- _TASK ITEM_: All lines from the opening of the entries below through the line containing "Fe -8.52 0.075 -8.503" must be output exactly as they appear, with no other lines.

START MATERIAL PROVIDED

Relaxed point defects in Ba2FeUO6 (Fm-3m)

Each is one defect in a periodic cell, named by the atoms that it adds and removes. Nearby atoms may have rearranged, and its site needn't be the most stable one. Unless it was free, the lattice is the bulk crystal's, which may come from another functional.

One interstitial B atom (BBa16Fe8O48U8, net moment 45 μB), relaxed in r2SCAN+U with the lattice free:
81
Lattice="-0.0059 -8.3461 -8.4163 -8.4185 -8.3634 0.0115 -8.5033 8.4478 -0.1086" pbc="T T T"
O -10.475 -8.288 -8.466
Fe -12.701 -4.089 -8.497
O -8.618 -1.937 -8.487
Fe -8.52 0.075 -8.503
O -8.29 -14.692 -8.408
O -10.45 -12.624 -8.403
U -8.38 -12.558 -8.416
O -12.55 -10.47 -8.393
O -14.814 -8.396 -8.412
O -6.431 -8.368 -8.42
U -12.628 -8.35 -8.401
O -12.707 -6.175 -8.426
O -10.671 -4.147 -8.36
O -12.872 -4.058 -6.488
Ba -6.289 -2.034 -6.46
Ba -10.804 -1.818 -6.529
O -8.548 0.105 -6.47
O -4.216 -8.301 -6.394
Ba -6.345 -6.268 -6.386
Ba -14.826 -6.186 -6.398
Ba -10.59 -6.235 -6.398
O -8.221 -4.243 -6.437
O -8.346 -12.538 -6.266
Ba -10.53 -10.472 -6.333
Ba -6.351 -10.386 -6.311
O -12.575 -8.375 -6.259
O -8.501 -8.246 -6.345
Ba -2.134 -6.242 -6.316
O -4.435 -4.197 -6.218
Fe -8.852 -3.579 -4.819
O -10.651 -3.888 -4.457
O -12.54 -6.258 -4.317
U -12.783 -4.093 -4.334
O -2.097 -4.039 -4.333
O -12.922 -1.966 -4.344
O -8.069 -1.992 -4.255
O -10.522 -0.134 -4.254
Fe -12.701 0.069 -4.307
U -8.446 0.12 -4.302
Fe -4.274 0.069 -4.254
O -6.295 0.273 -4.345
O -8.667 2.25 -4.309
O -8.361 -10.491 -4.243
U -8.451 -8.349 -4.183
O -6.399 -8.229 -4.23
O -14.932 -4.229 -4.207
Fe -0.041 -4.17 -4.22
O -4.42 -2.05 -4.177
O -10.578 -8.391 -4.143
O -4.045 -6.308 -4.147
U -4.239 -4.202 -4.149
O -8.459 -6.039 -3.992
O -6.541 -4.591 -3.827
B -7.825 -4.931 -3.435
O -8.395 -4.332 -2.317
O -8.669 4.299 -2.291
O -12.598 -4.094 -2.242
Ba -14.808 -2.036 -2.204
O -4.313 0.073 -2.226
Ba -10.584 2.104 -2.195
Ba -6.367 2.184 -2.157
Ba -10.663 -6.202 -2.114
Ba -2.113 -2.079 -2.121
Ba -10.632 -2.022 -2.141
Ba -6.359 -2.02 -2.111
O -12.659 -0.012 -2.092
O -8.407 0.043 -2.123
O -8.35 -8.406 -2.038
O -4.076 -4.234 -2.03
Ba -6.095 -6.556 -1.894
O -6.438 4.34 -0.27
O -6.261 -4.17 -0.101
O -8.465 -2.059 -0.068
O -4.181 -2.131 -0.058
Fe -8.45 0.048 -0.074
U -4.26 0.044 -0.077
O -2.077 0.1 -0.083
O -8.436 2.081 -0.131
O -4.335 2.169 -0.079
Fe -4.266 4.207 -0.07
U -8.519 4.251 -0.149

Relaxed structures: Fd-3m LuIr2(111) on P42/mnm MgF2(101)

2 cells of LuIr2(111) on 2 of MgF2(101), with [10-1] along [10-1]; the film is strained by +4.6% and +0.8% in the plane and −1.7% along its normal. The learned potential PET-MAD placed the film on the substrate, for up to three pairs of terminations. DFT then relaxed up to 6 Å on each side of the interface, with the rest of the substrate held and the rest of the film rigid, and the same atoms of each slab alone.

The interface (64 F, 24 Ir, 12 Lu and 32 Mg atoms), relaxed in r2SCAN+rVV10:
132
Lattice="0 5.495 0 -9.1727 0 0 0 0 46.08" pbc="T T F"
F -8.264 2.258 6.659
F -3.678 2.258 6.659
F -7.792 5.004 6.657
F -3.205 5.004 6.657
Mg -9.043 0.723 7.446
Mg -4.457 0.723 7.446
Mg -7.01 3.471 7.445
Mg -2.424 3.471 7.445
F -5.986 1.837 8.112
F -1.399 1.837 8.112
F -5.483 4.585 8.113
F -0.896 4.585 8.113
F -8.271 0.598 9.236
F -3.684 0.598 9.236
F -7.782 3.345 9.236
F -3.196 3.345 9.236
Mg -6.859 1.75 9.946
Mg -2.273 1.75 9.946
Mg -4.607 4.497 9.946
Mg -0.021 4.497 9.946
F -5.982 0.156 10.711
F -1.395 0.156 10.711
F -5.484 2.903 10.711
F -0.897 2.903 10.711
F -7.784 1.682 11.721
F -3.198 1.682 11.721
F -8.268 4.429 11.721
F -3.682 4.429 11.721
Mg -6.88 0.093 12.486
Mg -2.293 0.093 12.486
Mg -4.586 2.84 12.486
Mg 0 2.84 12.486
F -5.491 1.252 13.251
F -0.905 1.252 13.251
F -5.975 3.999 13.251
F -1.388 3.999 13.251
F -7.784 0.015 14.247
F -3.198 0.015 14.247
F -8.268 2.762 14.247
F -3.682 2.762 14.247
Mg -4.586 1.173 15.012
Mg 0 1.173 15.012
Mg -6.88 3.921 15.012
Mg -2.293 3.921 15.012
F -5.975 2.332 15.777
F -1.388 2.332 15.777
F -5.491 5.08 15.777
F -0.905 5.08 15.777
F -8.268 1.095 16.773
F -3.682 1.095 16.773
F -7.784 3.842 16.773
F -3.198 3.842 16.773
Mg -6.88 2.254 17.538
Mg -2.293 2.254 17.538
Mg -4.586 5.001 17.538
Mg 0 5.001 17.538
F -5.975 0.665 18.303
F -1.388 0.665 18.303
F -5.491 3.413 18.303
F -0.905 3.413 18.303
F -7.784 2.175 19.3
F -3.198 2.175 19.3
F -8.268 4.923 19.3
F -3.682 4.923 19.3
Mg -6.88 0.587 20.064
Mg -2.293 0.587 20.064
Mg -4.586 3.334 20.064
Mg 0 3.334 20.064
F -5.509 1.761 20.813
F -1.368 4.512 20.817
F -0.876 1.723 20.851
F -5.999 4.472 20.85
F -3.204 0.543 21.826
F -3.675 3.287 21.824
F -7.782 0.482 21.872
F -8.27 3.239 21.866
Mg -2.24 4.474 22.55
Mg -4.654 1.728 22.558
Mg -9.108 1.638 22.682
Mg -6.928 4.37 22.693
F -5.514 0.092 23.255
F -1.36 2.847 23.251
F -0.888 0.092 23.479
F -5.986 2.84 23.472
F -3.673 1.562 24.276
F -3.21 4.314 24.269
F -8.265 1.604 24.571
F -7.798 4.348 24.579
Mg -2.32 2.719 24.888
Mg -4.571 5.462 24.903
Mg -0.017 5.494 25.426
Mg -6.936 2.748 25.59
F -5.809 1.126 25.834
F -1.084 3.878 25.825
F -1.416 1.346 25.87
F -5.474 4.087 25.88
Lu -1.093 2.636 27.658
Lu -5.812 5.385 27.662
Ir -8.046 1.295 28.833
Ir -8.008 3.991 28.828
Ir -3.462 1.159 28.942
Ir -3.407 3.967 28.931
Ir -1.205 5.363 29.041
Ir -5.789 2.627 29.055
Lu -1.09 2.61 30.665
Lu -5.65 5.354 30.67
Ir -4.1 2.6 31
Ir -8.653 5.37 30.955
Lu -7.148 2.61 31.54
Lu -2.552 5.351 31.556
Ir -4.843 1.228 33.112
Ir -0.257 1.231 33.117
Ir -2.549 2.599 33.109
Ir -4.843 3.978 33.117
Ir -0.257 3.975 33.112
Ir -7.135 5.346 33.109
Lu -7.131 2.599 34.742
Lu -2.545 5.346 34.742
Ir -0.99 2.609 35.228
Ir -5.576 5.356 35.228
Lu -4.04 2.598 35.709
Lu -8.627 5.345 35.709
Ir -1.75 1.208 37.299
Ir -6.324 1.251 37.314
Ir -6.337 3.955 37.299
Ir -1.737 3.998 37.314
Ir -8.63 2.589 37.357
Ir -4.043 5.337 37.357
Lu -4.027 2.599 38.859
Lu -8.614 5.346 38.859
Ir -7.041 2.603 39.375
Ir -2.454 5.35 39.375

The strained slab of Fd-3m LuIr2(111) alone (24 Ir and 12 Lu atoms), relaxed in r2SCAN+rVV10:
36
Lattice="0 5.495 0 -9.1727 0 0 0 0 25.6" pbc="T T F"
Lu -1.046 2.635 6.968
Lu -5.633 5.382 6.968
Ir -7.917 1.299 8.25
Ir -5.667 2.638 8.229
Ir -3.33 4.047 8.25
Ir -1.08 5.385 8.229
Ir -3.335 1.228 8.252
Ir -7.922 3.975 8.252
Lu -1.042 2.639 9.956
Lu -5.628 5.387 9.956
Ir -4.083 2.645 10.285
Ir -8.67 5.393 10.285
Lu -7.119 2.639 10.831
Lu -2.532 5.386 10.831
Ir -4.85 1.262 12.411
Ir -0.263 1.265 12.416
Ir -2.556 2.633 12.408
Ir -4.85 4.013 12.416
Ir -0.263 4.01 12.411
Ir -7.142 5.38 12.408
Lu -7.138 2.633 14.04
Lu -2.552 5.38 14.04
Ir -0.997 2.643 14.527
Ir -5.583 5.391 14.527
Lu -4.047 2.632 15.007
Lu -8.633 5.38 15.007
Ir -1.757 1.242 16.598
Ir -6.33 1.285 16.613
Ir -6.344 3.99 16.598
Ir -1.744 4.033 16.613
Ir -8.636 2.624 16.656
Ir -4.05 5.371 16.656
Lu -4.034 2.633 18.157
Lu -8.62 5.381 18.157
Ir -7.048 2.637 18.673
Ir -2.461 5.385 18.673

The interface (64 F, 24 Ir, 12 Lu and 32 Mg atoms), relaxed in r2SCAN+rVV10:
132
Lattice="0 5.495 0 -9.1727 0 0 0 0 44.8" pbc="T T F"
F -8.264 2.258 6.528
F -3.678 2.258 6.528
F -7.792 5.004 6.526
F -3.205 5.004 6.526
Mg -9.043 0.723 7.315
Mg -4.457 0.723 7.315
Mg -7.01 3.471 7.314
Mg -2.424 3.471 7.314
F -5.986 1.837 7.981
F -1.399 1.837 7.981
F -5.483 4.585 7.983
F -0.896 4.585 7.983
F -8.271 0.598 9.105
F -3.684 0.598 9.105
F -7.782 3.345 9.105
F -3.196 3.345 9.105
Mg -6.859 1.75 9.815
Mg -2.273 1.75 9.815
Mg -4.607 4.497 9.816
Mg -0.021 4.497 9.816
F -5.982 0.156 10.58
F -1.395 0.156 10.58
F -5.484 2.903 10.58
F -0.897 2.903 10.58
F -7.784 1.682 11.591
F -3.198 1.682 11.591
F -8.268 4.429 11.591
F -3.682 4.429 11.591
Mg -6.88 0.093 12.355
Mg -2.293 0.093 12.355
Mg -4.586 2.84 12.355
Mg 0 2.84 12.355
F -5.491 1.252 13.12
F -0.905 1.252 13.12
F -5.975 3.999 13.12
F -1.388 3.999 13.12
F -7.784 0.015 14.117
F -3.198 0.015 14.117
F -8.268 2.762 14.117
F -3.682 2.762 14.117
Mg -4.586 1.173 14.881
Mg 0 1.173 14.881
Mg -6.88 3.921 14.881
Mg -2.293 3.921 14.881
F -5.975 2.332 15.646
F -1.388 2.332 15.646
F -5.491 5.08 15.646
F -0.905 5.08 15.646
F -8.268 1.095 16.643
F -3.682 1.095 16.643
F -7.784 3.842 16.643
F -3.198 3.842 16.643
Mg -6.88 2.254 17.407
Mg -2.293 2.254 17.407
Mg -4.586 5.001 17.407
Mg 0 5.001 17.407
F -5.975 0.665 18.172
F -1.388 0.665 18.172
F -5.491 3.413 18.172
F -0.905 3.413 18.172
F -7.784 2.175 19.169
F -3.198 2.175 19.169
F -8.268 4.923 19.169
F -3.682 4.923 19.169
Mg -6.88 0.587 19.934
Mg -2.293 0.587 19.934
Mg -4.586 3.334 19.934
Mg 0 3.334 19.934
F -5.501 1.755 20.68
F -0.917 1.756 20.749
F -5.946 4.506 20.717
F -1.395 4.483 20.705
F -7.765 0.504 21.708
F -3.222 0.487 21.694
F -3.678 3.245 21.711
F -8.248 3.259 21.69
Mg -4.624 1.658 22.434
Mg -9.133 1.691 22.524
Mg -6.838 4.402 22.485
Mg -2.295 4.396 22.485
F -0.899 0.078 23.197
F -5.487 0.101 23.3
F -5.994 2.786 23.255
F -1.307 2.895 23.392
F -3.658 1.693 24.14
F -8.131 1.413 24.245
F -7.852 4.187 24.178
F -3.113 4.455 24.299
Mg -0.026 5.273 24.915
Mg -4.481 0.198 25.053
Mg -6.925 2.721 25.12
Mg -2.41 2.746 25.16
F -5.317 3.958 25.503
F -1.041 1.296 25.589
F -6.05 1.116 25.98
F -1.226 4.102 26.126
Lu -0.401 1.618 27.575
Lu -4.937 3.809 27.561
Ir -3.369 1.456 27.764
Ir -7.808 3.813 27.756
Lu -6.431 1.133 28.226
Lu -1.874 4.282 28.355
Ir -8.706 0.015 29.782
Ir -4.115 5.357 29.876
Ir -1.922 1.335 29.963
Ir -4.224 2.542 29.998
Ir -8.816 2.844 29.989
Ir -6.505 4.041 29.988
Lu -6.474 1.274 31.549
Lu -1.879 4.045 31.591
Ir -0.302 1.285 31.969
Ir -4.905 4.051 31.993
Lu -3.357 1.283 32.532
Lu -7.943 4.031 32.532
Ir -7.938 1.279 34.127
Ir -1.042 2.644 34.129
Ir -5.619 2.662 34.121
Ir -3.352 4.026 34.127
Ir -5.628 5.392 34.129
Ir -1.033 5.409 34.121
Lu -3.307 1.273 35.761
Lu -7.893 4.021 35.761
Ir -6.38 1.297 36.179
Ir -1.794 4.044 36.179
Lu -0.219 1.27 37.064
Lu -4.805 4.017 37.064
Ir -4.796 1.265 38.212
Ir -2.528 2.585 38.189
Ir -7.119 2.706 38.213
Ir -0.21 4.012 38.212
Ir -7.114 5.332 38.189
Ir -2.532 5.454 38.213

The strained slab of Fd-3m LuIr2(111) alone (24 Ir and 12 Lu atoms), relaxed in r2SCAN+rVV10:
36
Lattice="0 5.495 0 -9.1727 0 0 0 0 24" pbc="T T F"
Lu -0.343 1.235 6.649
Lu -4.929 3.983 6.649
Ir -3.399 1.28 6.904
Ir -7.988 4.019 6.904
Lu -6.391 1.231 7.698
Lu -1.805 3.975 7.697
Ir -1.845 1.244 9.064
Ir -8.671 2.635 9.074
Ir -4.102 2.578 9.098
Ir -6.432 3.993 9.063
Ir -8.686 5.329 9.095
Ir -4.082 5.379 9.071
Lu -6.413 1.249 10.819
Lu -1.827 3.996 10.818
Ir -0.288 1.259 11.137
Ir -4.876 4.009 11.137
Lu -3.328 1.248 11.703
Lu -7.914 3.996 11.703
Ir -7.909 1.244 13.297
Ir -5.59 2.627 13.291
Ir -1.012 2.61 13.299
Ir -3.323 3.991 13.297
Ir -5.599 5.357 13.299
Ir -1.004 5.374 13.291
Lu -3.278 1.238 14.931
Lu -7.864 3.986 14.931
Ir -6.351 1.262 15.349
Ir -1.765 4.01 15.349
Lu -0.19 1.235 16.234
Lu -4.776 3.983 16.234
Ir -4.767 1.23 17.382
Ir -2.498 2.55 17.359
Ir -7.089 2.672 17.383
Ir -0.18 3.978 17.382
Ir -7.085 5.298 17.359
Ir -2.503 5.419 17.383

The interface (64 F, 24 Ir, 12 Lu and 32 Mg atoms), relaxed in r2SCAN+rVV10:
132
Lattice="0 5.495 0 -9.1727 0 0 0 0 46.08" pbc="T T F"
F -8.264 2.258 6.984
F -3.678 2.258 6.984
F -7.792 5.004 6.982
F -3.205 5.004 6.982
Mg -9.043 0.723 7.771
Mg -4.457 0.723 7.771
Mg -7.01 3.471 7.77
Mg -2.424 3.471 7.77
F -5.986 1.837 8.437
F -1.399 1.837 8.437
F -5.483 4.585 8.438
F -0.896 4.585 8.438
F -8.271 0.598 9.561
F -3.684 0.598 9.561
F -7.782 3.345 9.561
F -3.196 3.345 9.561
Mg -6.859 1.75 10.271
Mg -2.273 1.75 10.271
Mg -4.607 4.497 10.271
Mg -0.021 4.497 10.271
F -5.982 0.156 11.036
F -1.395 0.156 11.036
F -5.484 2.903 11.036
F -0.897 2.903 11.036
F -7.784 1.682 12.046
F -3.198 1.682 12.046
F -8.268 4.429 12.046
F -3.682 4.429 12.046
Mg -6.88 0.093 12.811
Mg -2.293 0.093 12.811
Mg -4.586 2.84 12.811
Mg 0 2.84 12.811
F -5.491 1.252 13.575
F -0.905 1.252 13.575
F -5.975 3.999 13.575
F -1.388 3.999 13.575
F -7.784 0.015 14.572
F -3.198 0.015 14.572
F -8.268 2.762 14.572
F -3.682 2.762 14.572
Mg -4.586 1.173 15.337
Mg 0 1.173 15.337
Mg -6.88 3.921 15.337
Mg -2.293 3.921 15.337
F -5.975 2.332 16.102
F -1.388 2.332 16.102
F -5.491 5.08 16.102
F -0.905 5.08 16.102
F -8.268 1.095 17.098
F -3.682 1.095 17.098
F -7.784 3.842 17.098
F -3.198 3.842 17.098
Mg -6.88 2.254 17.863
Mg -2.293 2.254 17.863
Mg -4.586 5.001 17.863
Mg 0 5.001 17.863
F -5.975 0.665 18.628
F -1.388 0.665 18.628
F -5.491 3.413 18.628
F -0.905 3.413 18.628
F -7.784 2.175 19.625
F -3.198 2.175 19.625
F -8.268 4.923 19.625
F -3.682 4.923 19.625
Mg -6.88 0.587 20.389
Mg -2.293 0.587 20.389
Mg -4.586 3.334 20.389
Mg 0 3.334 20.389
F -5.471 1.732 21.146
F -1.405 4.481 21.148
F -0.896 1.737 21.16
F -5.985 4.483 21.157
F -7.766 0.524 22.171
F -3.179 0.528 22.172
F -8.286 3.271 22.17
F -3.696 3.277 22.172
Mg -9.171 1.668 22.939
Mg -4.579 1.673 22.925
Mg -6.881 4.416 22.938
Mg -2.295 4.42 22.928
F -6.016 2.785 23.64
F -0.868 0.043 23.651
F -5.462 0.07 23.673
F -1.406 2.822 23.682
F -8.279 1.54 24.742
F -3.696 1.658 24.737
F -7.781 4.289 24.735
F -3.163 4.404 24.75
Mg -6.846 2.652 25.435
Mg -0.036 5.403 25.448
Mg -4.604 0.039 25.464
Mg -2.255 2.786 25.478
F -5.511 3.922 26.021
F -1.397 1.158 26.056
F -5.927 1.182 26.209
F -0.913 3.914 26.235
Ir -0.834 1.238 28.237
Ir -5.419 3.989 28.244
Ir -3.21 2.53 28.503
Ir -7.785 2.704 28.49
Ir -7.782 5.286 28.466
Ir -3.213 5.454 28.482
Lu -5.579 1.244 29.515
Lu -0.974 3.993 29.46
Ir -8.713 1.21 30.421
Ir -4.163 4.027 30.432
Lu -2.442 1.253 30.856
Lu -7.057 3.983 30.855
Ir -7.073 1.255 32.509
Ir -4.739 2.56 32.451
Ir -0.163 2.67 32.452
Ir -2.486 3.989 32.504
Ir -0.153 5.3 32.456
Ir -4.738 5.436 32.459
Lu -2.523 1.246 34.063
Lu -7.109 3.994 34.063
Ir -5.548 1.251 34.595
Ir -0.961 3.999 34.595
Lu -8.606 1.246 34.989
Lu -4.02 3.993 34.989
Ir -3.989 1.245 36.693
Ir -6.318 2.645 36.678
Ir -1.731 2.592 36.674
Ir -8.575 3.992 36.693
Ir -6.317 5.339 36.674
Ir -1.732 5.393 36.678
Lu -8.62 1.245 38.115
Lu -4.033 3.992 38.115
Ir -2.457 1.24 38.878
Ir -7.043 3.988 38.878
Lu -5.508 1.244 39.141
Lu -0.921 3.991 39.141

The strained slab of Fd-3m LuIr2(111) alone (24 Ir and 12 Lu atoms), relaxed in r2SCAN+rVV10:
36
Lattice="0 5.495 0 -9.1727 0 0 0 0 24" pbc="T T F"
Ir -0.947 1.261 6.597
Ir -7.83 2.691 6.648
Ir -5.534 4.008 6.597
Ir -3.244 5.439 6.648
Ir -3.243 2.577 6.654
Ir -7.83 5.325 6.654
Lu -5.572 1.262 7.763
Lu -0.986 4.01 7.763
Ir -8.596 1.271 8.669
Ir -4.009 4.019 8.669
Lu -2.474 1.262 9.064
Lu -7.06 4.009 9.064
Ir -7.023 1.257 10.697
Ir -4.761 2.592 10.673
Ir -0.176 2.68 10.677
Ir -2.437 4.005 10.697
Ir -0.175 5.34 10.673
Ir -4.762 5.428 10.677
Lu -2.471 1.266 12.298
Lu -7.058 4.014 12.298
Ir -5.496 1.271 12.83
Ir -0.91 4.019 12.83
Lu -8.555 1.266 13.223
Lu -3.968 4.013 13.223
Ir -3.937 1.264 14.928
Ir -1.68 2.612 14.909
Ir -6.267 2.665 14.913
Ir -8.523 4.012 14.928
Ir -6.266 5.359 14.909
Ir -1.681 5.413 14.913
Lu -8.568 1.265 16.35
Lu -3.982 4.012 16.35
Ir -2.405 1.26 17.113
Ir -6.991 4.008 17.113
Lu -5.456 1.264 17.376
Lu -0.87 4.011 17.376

END MATERIAL PROVIDED

- _YOUR SOLUTION_:
Relaxed point defects in Ba2FeUO6 (Fm-3m)

Each is one defect in a periodic cell, named by the atoms that it adds and removes. Nearby atoms may have rearranged, and its site needn't be the most stable one. Unless it was free, the lattice is the bulk crystal's, which may come from another functional.

One interstitial B atom (BBa16Fe8O48U8, net moment 45 μB), relaxed in r2SCAN+U with the lattice free:
81
Lattice="-0.0059 -8.3461 -8.4163 -8.4185 -8.3634 0.0115 -8.5033 8.4478 -0.1086" pbc="T T T"
O -10.475 -8.288 -8.466
Fe -12.701 -4.089 -8.497
O -8.618 -1.937 -8.487
Fe -8.52 0.075 -8.503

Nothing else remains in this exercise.